WHAT THE EXERCISE ASKS |
Tell how many lines of the data below have the string "orthorhombic" in them. Say nothing more.

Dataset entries
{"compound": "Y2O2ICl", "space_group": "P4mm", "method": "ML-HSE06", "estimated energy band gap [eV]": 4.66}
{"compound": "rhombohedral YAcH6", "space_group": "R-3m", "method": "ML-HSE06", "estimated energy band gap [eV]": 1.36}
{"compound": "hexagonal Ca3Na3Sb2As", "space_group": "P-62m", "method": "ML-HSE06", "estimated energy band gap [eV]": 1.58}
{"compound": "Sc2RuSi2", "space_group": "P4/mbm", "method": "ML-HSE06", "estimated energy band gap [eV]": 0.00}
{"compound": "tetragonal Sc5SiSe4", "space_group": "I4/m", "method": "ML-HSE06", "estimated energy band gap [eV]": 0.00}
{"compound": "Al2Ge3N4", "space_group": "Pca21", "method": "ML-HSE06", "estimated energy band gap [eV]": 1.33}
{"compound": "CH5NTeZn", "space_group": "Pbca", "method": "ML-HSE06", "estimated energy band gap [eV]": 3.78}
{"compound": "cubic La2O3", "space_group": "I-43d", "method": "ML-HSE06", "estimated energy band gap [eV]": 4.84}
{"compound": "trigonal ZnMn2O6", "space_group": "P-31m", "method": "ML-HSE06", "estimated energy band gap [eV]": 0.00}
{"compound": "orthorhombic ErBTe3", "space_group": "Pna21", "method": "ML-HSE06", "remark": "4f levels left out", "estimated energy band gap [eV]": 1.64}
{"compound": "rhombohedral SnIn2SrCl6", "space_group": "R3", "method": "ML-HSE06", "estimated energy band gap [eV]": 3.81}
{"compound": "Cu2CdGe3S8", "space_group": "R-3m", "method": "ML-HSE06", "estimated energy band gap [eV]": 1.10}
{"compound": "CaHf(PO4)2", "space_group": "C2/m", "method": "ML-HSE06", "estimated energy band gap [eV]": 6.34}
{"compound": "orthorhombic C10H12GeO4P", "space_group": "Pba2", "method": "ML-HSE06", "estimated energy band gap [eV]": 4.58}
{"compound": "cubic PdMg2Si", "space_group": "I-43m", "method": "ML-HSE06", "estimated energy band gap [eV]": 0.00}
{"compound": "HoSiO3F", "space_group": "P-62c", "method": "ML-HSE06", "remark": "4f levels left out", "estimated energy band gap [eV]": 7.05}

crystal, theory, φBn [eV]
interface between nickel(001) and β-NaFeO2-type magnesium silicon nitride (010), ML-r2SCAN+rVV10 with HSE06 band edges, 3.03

RESPONSE |
2